▸ **EXERCISE DESCRIPTION**: Within the listing below, how many lines hold "learned"? Reply with that number and no other text.

▸ **THE DATA**:
First-principles data

[r2SCAN+D3(BJ)-ATM] AlAuS2 [P2/c, monoclinic], Al(Au)[0] defect, 32-atom cell, from the pure elements (remark: doubtful: it includes the strain energy of another functional's geometry): E_form = 0.67 eV
[LDA] ordered CdSe0.6Te0.4 [I-4m2, tetragonal], V(Cd)[0] defect (site 1 of 3), 30-atom cell, from the pure elements (remark: doubtful: it includes the strain energy of another functional's geometry): E_form = 2.69 eV
[PBEsol] Ca5SrZn6 [C2/m, monoclinic], V(Zn)[0] defect (next to 7 Ca, 1 Sr and 6 Zn), 36-atom cell, from the pure elements: E_form = 0.67 eV
[SevenNet-l3i5 (machine-learned potential)] AlRu4Ti5 [P4/mmm, tetragonal], Ti(Al)[0] defect, 40-atom cell, from the pure elements: E_form = 0.88 eV
[r2SCAN+SOC] Al3C3Hf4Ta2 [C2/c, monoclinic], V(Al)[0] defect (site 1 of 2), 24-atom cell, from the pure elements (remark: doubtful: it includes the strain energy of another functional's geometry): E_form = 3.16 eV
[r2SCAN+SOC] Ga2ZnZr [P4/mmm, tetragonal], V(Zr)[0] defect, 32-atom cell, from the pure elements (remark: doubtful): E_form = 2.59 eV
[LDA] ordered LiMg0.5Zn0.5N [R3m, rhombohedral], V(Li)[0] defect (site 1 of 2), 24-atom cell, from the pure elements (remark: doubtful: it includes the strain energy of another functional's geometry): E_form = 2.13 eV
[MACE-MPA-0 (machine-learned potential)] Hg5Mg2Te7 [Cm, monoclinic], V(Mg)[0] defect (site 2 of 2), 42-atom cell, from the pure elements: E_form = 2.59 eV
[r²SCAN] CuNa5O2Te [P4/mmm, tetragonal], V(Na)[0] defect (14-fold site), 36-atom cell, from the pure elements: E_form = 2.61 eV
[PBEsol] CuTaTi [P4/nmm, tetragonal], V(Ti)[0] defect, 24-atom cell, from the pure elements: E_form = 3.08 eV
[r2SCAN+rVV10] AlCoSi [P2_1/m, monoclinic], V(Si)[0] defect, 36-atom cell, from the pure elements (remark: doubtful: it includes the strain energy of another functional's geometry): E_form = 2.45 eV
[PBEsol] PtSc6Se2 [P-62m, hexagonal], V(Sc)[0] defect (11-fold site), 27-atom cell, from the pure elements: E_form = 1.30 eV
[r2SCAN+rVV10] ordered Sc0.4In0.4Ga0.2N [R-3m, rhombohedral], V(In)[0] defect, 30-atom cell, from the pure elements: E_form = 5.35 eV
[HSE06] CuGe [P6_3/mmc, hexagonal], V(Cu)[0] defect, 32-atom cell, Ge-rich (remark: doubtful: it includes the strain energy of another functional's geometry): E_form = 0.88 eV
[HSE06] BaLaO5Ti2 [P4/mmm, tetragonal], La(i)[0] defect, 36-atom cell, from the pure elements (remark: doubtful: it includes the strain energy of another functional's geometry): E_form = 7.98 eV
[SG4] InGa2AlS6 [C2/c], neutral In interstitial, 40-atom cell, from the pure elements (remark: doubtful: it includes the strain energy of another functional's geometry): E_form = 1.67 eV
[rev-vdW-DF2] Zr3GeSi [C2/m], neutral Zr vacancy (next to 2 Ge and 2 Si), 30-atom cell, from the pure elements (remark: doubtful: it includes the strain energy of another functional's geometry): E_form = 3.24 eV
[r2SCAN+D3(BJ)] Ti2Sn2SSe7 [P3m1], neutral S-on-Se antisite (site 7 of 7), 36-atom cell, from the pure elements: E_form = -0.27 eV
[MACE-MPA-0 (machine-learned potential)] La3N6W2 [I4/mmm, tetragonal], B(i)[0] defect, 33-atom cell, from the pure elements: E_form = 1.29 eV
[PBEsol] AsNTi3 [Cmcm, orthorhombic], N(As)[0] defect, 30-atom cell, from the pure elements: E_form = 0.97 eV
[OFR2] GaLaNPt [P4/nmm, tetragonal], V(Pt)[0] defect, 32-atom cell, from the pure elements (remark: doubtful: it includes the strain energy of another functional's geometry): E_form = 2.33 eV
[HSE06] LaMg2Zn4 [I4/mmm, tetragonal], V(Mg)[0] defect, 28-atom cell, from the pure elements (remark: doubtful: it includes the strain energy of another functional's geometry): E_form = 0.62 eV
[WC] ordered CdS0.875Se0.125 [Pmm2, orthorhombic], V(Cd)[0] defect (site 1 of 6), 32-atom cell, from the pure elements (remark: doubtful: it includes the strain energy of another functional's geometry): E_form = 3.87 eV
[r²SCAN] Ca2AgGa6Sn [P-4m2], neutral Sn-on-Ga antisite (site 3 of 4), 30-atom cell, from the pure elements: E_form = 0.77 eV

▸ **RESULT OF THE TASK**: 3